What the task requires
Each line from the start of the data below through the one containing "SevenNet-0 (machine-learned potential) run on HfZrBa2O6" must be reproduced exactly.

Task inputs
DFT results

LAK run on Ag2I3 (R-3c) (remark: doubtful: it includes the strain energy of another functional's geometry) finished: ΔE_f = -0.34 eV atom⁻¹
rVV10 run on AgMn3N (P-4m2) (remark: doubtful: it includes the strain energy of another functional's geometry) finished: ΔE_f = -0.05 eV atom⁻¹
SevenNet-0 (machine-learned potential) run on HfZrBa2O6 (P4/mmm) finished: ΔE_f = -3.35 eV atom⁻¹
LDA run on MoWO2S2 (P-6m2) finished: ΔE_f = -1.53 eV atom⁻¹
PBE run on YGa4N5 (R-3m) (remark: doubtful: it includes the strain energy of another functional's geometry) finished: ΔE_f = -0.24 eV atom⁻¹
PBEsol run on wurtzite aluminum phosphide finished: ΔE_f = -0.57 eV atom⁻¹ [experiment: AlP (F-43m): formation enthalpy = -166.5 kJ/mol (single crystal, 298 K)]
PET-OMat-S (machine-learned potential) run on GeSc2S2Te2 (Imm2) finished: ΔE_f = -1.01 eV atom⁻¹
PBEsol run on iron(III) tantalate (C2/m) finished: ΔE_f = -2.14 eV atom⁻¹
PBEsol run on Nb2W2As3P5 (Cm) finished: ΔE_f = -0.51 eV atom⁻¹
PBEsol run on Nb2SnTe6, two-dimensional structure finished: ΔE_f = -0.29 eV atom⁻¹
SevenNet-0+D3(BJ) (machine-learned potential) run on Zr3HfO8 (I-42m) finished: ΔE_f = -3.46 eV atom⁻¹
MACE-MPA-0 (machine-learned potential) run on Co3OsZr2 (R-3m) finished: ΔE_f = -0.34 eV atom⁻¹
r2SCAN run on VNb2Ti3N6 (Amm2) finished: ΔE_f = -1.57 eV atom⁻¹
r2SCAN+rVV10 run on Ge2Y2O5 (P-3m1) finished: ΔE_f = -2.26 eV atom⁻¹
PET-OMat-S (machine-learned potential) run on Sn2NbMo2S10 (P-3m1) (remark: doubtful: it includes the strain energy of another functional's geometry) finished: ΔE_f = -0.50 eV atom⁻¹
PW91 run on Si5C4Ge (R3m) (remark: doubtful: it includes the strain energy of another functional's geometry) finished: ΔE_f = -0.03 eV atom⁻¹
SevenNet-0 (machine-learned potential) run on Zn2Sn2Se3Te (P4/mmm) finished: ΔE_f = -0.34 eV atom⁻¹
LDA run on BiNaO2 (R-3m) finished: ΔE_f = -1.56 eV atom⁻¹
revPBE run on SnHf3O8 (I-42m) finished: ΔE_f = -2.92 eV atom⁻¹
LDA run on MgGeZn2O4 (Cm) (remark: doubtful: it includes the strain energy of another functional's geometry) finished: ΔE_f = -1.73 eV atom⁻¹
PBE run on Al6Co (I4/mmm) finished: ΔE_f = -0.16 eV atom⁻¹
PBE run on InTaS2 (P-6m2) finished: ΔE_f = -0.87 eV atom⁻¹
r2SCAN run on MoW2N3 (P-6m2) finished: ΔE_f = -0.26 eV atom⁻¹
PBE run on GaScAlN3 (P3m1) finished: ΔE_f = -0.98 eV atom⁻¹
r2SCAN run on GeSc3SbSe7 (P3m1) (remark: doubtful: it includes the strain energy of another functional's geometry) finished: ΔE_f = -1.25 eV atom⁻¹
PBEsol run on AlIn3Sc2N6 (Pmm2) finished: ΔE_f = -0.75 eV atom⁻¹
vdW-DF-cx run on LuSbBi (C2) (remark: doubtful: it includes the strain energy of another functional's geometry) finished: ΔE_f = -0.52 eV atom⁻¹
LAK run on Pb3Se2Te (C2/m), ordered, space group C2/m (remark: doubtful: it includes the strain energy of another functional's geometry) finished: ΔE_f = -0.62 eV atom⁻¹
MACE-MPA-0 (machine-learned potential) run on In2AlN3 (I-4m2) finished: ΔE_f = -0.40 eV atom⁻¹
r2SCAN run on RuVN (I-4m2) finished: ΔE_f = -0.40 eV atom⁻¹
PW91 run on PbK2PBr (Cmmm) (remark: doubtful: it includes the strain energy of another functional's geometry) finished: ΔE_f = -0.62 eV atom⁻¹
SevenNet-l3i5+D3(BJ) (machine-learned potential) run on Na2SbNbO6 (R-3) finished: ΔE_f = -2.07 eV atom⁻¹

Response box
DFT results

LAK run on Ag2I3 (R-3c) (remark: doubtful: it includes the strain energy of another functional's geometry) finished: ΔE_f = -0.34 eV atom⁻¹
rVV10 run on AgMn3N (P-4m2) (remark: doubtful: it includes the strain energy of another functional's geometry) finished: ΔE_f = -0.05 eV atom⁻¹
SevenNet-0 (machine-learned potential) run on HfZrBa2O6 (P4/mmm) finished: ΔE_f = -3.35 eV atom⁻¹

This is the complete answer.